WHAT TO PRODUCE:
Below are records; output exactly the lines from the one with "In2Pt & Fm-3m" through their final line.

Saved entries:
crystal & space group & method & remark & result \\
\hline
CrB-type VB & Cmcm & r²SCAN + Boltzmann transport & this method missed its lab check & λ_a at 295 K, electron mean free path from (ρλ)_a/ρ_ph,a 13.7 nm; EMFP at 295 K, ∥ b (ρλ product / phonon-limited resistivity) 13.8 nm; λ_c at 295 K, electron mean free path from (ρλ)_c/ρ_ph,c 13.4 nm; current-weighted average electronic mean free path in the a direction at 295 K 15.1 nm; current-weighted average electronic mean free path in the b direction at 295 K 15.1 nm; c-axis electron mean free path at 295 K (current-weighted average) 14.6 nm \\
fluorite-type Ga2Au & - & r²SCAN + SOC + Boltzmann transport & the same calculation in r2SCAN missed its lab check & EMFP at 295 K (ρλ product / phonon-limited resistivity) 10.2 nm; electronic mean free path at 295 K, weighted by contribution to the current 10.9 nm \\
L12 NbZn3 & Pm-3m & RPBE + Boltzmann transport & the same calculation in r2SCAN missed its lab check & EMFP at 295 K (ρλ product / phonon-limited resistivity) 12.4 nm; electronic mean free path at 295 K, weighted by contribution to the current 13.2 nm \\
purple gold (Al2Au) & - & r²SCAN + SOC + Boltzmann transport & the same calculation in r2SCAN missed its lab check & EMFP at 295 K (ρλ product / phonon-limited resistivity) 16.4 nm; electronic mean free path at 295 K, weighted by contribution to the current 17.6 nm \\
Ca2MgPd2 & Immm & r²SCAN + Boltzmann transport & this method missed its lab check & λ_a at 295 K, electron mean free path from (ρλ)_a/ρ_ph,a 21.1 nm; EMFP at 295 K, ∥ b (ρλ product / phonon-limited resistivity) 19.4 nm; λ_c at 295 K, electron mean free path from (ρλ)_c/ρ_ph,c 19.7 nm; current-weighted average electronic mean free path in the a direction at 295 K 21.8 nm; current-weighted average electronic mean free path in the b direction at 295 K 20.5 nm; c-axis electron mean free path at 295 K (current-weighted average) 21.6 nm \\
cubic ZrAl3 & - & r²SCAN + SOC + Boltzmann transport & the same calculation in r2SCAN missed its lab check & EMFP at 295 K (ρλ product / phonon-limited resistivity) 9.87 nm; electronic mean free path at 295 K, weighted by contribution to the current 10.4 nm \\
Os2Lu & P63/mmc & RPBE + Boltzmann transport & the same calculation in r2SCAN missed its lab check; the mean free path is too short for Boltzmann transport to be reliable & λ_a at 295 K, electron mean free path from (ρλ)_a/ρ_ph,a 1.41 nm; λ_c at 295 K, electron mean free path from (ρλ)_c/ρ_ph,c 1.40 nm; current-weighted average electronic mean free path in the a direction at 295 K 1.73 nm; c-axis electron mean free path at 295 K (current-weighted average) 1.60 nm \\
L12 Ir3Zr & Pm-3m & r²SCAN + Boltzmann transport & this method missed its lab check & EMFP at 295 K (ρλ product / phonon-limited resistivity) 9.21 nm; electronic mean free path at 295 K, weighted by contribution to the current 11.5 nm \\
Ru2MgSc3 & P4/mmm & r²SCAN + Boltzmann transport & this method missed its lab check & λ_a at 295 K, electron mean free path from (ρλ)_a/ρ_ph,a 10.2 nm; λ_c at 295 K, electron mean free path from (ρλ)_c/ρ_ph,c 10.8 nm; current-weighted average electronic mean free path in the a direction at 295 K 11.4 nm; c-axis electron mean free path at 295 K (current-weighted average) 11.8 nm \\
Ir3Mo & P63/mmc & RPBE + Boltzmann transport & the same calculation in r2SCAN missed its lab check & λ_a at 295 K, electron mean free path from (ρλ)_a/ρ_ph,a 6.14 nm; λ_c at 295 K, electron mean free path from (ρλ)_c/ρ_ph,c 5.60 nm; current-weighted average electronic mean free path in the a direction at 295 K 7.15 nm; c-axis electron mean free path at 295 K (current-weighted average) 6.94 nm \\
NiSi2 & Fm-3m & RPBE + Boltzmann transport & the same calculation in r2SCAN missed its lab check & EMFP at 295 K (ρλ product / phonon-limited resistivity) 10.9 nm; electronic mean free path at 295 K, weighted by contribution to the current 12.3 nm \\
In3Ni2 & P-3m1 & r²SCAN + SOC + Boltzmann transport & the same calculation in r2SCAN missed its lab check & λ_a at 295 K, electron mean free path from (ρλ)_a/ρ_ph,a 20.0 nm; λ_c at 295 K, electron mean free path from (ρλ)_c/ρ_ph,c 20.8 nm; current-weighted average electronic mean free path in the a direction at 295 K 21.3 nm; c-axis electron mean free path at 295 K (current-weighted average) 22.4 nm \\
alpha-Mg & - & PBEsol + Boltzmann transport & - & λ_a at 295 K, electron mean free path from (ρλ)_a/ρ_ph,a 24.7 nm; λ_c at 295 K, electron mean free path from (ρλ)_c/ρ_ph,c 26.4 nm; current-weighted average electronic mean free path in the a direction at 295 K 26.2 nm; c-axis electron mean free path at 295 K (current-weighted average) 27.6 nm \\
CoMo2B2 & Immm & r²SCAN + Boltzmann transport & this method missed its lab check & λ_a at 295 K, electron mean free path from (ρλ)_a/ρ_ph,a 5.07 nm; EMFP at 295 K, ∥ b (ρλ product / phonon-limited resistivity) 5.37 nm; λ_c at 295 K, electron mean free path from (ρλ)_c/ρ_ph,c 5.17 nm; current-weighted average electronic mean free path in the a direction at 295 K 5.40 nm; current-weighted average electronic mean free path in the b direction at 295 K 5.84 nm; c-axis electron mean free path at 295 K (current-weighted average) 5.54 nm \\
B2 CuSc & Pm-3m & r²SCAN + Boltzmann transport & this method missed its lab check & EMFP at 295 K (ρλ product / phonon-limited resistivity) 4.12 nm; electronic mean free path at 295 K, weighted by contribution to the current 4.25 nm \\
RhMg2 & I4/mmm & PBEsol + Boltzmann transport & the same calculation in r2SCAN missed its lab check & λ_a at 295 K, electron mean free path from (ρλ)_a/ρ_ph,a 21.2 nm; λ_c at 295 K, electron mean free path from (ρλ)_c/ρ_ph,c 21.3 nm; current-weighted average electronic mean free path in the a direction at 295 K 22.5 nm; c-axis electron mean free path at 295 K (current-weighted average) 22.4 nm \\
Hf2PbC & P63/mmc & PBEsol + Boltzmann transport & the same calculation in r2SCAN missed its lab check & λ_a at 295 K, electron mean free path from (ρλ)_a/ρ_ph,a 8.71 nm; λ_c at 295 K, electron mean free path from (ρλ)_c/ρ_ph,c 8.03 nm; current-weighted average electronic mean free path in the a direction at 295 K 9.31 nm; c-axis electron mean free path at 295 K (current-weighted average) 8.71 nm \\
L12 Ir3V & - & r²SCAN + Boltzmann transport & this method missed its lab check & EMFP at 295 K (ρλ product / phonon-limited resistivity) 9.99 nm; electronic mean free path at 295 K, weighted by contribution to the current 11.8 nm \\
Ti2InC & P63/mmc & RPBE + Boltzmann transport & the same calculation in r2SCAN missed its lab check & λ_a at 295 K, electron mean free path from (ρλ)_a/ρ_ph,a 16.3 nm; λ_c at 295 K, electron mean free path from (ρλ)_c/ρ_ph,c 17.7 nm; current-weighted average electronic mean free path in the a direction at 295 K 18.2 nm; c-axis electron mean free path at 295 K (current-weighted average) 17.9 nm \\
epsilon-NiIn & P6/mmm & RPBE + Boltzmann transport & the same calculation in r2SCAN missed its lab check & λ_a at 295 K, electron mean free path from (ρλ)_a/ρ_ph,a 10.9 nm; λ_c at 295 K, electron mean free path from (ρλ)_c/ρ_ph,c 14.5 nm; current-weighted average electronic mean free path in the a direction at 295 K 13.4 nm; c-axis electron mean free path at 295 K (current-weighted average) 15.7 nm \\
MgZn2-type Os2Sc & - & PBEsol + Boltzmann transport & the same calculation in r2SCAN missed its lab check; the mean free path is too short for Boltzmann transport to be reliable & λ_a at 295 K, electron mean free path from (ρλ)_a/ρ_ph,a 1.86 nm; λ_c at 295 K, electron mean free path from (ρλ)_c/ρ_ph,c 1.90 nm; current-weighted average electronic mean free path in the a direction at 295 K 2.17 nm; c-axis electron mean free path at 295 K (current-weighted average) 2.12 nm \\
Y2Rh3Ge & R-3m & PBEsol + Boltzmann transport & the same calculation in r2SCAN missed its lab check & λ_a at 295 K, electron mean free path from (ρλ)_a/ρ_ph,a 5.01 nm; λ_c at 295 K, electron mean free path from (ρλ)_c/ρ_ph,c 5.00 nm; current-weighted average electronic mean free path in the a direction at 295 K 5.91 nm; c-axis electron mean free path at 295 K (current-weighted average) 5.40 nm \\
Ni2YGe2 & I4/mmm & PBEsol + Boltzmann transport & the same calculation in r2SCAN missed its lab check & λ_a at 295 K, electron mean free path from (ρλ)_a/ρ_ph,a 4.19 nm; λ_c at 295 K, electron mean free path from (ρλ)_c/ρ_ph,c 5.88 nm; current-weighted average electronic mean free path in the a direction at 295 K 5.55 nm; c-axis electron mean free path at 295 K (current-weighted average) 6.70 nm \\
PtCu3 & Pm-3m & r²SCAN + Boltzmann transport & this method missed its lab check & EMFP at 295 K (ρλ product / phonon-limited resistivity) 28.0 nm; electronic mean free path at 295 K, weighted by contribution to the current 30.9 nm \\
Li2PdGa & F-43m & PBEsol + Boltzmann transport & the same calculation in r2SCAN missed its lab check & EMFP at 295 K (ρλ product / phonon-limited resistivity) 9.88 nm; electronic mean free path at 295 K, weighted by contribution to the current 10.4 nm \\
D011 NiAl3 & - & r²SCAN + Boltzmann transport & this method missed its lab check & λ_a at 295 K, electron mean free path from (ρλ)_a/ρ_ph,a 12.6 nm; EMFP at 295 K, ∥ b (ρλ product / phonon-limited resistivity) 10.3 nm; λ_c at 295 K, electron mean free path from (ρλ)_c/ρ_ph,c 10.9 nm; current-weighted average electronic mean free path in the a direction at 295 K 14.8 nm; current-weighted average electronic mean free path in the b direction at 295 K 11.6 nm; c-axis electron mean free path at 295 K (current-weighted average) 12.2 nm \\
theta-Al2Cu & I4/mcm & PBEsol + Boltzmann transport & the same calculation in r2SCAN missed its lab check & λ_a at 295 K, electron mean free path from (ρλ)_a/ρ_ph,a 16.0 nm; λ_c at 295 K, electron mean free path from (ρλ)_c/ρ_ph,c 13.4 nm; current-weighted average electronic mean free path in the a direction at 295 K 17.3 nm; c-axis electron mean free path at 295 K (current-weighted average) 15.0 nm \\
MgCu4In & F-43m & r²SCAN + Boltzmann transport & this method missed its lab check & EMFP at 295 K (ρλ product / phonon-limited resistivity) 9.73 nm; electronic mean free path at 295 K, weighted by contribution to the current 11.0 nm \\
In2Pt & Fm-3m & RPBE + Boltzmann transport & the same calculation in r2SCAN missed its lab check & EMFP at 295 K (ρλ product / phonon-limited resistivity) 14.2 nm; electronic mean free path at 295 K, weighted by contribution to the current 15.0 nm \\
Ni2YSi2 & I4/mmm & r²SCAN + SOC + Boltzmann transport & the same calculation in r2SCAN missed its lab check & λ_a at 295 K, electron mean free path from (ρλ)_a/ρ_ph,a 5.55 nm; λ_c at 295 K, electron mean free path from (ρλ)_c/ρ_ph,c 7.16 nm; current-weighted average electronic mean free path in the a direction at 295 K 6.87 nm; c-axis electron mean free path at 295 K (current-weighted average) 8.11 nm \\
Sc2RuIn & P4/mmm & PBEsol + Boltzmann transport & the same calculation in r2SCAN missed its lab check & λ_a at 295 K, electron mean free path from (ρλ)_a/ρ_ph,a 12.5 nm; λ_c at 295 K, electron mean free path from (ρλ)_c/ρ_ph,c 12.2 nm; current-weighted average electronic mean free path in the a direction at 295 K 13.8 nm; c-axis electron mean free path at 295 K (current-weighted average) 12.5 nm \\
rock-salt LuS & - & r²SCAN + Boltzmann transport & this method missed its lab check; the phonons aren't converged; the mean free path is too short for Boltzmann transport to be reliable & EMFP at 295 K (ρλ product / phonon-limited resistivity) 3.56 nm; electronic mean free path at 295 K, weighted by contribution to the current 3.63 nm \\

RESPONSE FOR THIS EXERCISE:
In2Pt & Fm-3m & RPBE + Boltzmann transport & the same calculation in r2SCAN missed its lab check & EMFP at 295 K (ρλ product / phonon-limited resistivity) 14.2 nm; electronic mean free path at 295 K, weighted by contribution to the current 15.0 nm \\
Ni2YSi2 & I4/mmm & r²SCAN + SOC + Boltzmann transport & the same calculation in r2SCAN missed its lab check & λ_a at 295 K, electron mean free path from (ρλ)_a/ρ_ph,a 5.55 nm; λ_c at 295 K, electron mean free path from (ρλ)_c/ρ_ph,c 7.16 nm; current-weighted average electronic mean free path in the a direction at 295 K 6.87 nm; c-axis electron mean free path at 295 K (current-weighted average) 8.11 nm \\
Sc2RuIn & P4/mmm & PBEsol + Boltzmann transport & the same calculation in r2SCAN missed its lab check & λ_a at 295 K, electron mean free path from (ρλ)_a/ρ_ph,a 12.5 nm; λ_c at 295 K, electron mean free path from (ρλ)_c/ρ_ph,c 12.2 nm; current-weighted average electronic mean free path in the a direction at 295 K 13.8 nm; c-axis electron mean free path at 295 K (current-weighted average) 12.5 nm \\
rock-salt LuS & - & r²SCAN + Boltzmann transport & this method missed its lab check; the phonons aren't converged; the mean free path is too short for Boltzmann transport to be reliable & EMFP at 295 K (ρλ product / phonon-limited resistivity) 3.56 nm; electronic mean free path at 295 K, weighted by contribution to the current 3.63 nm \\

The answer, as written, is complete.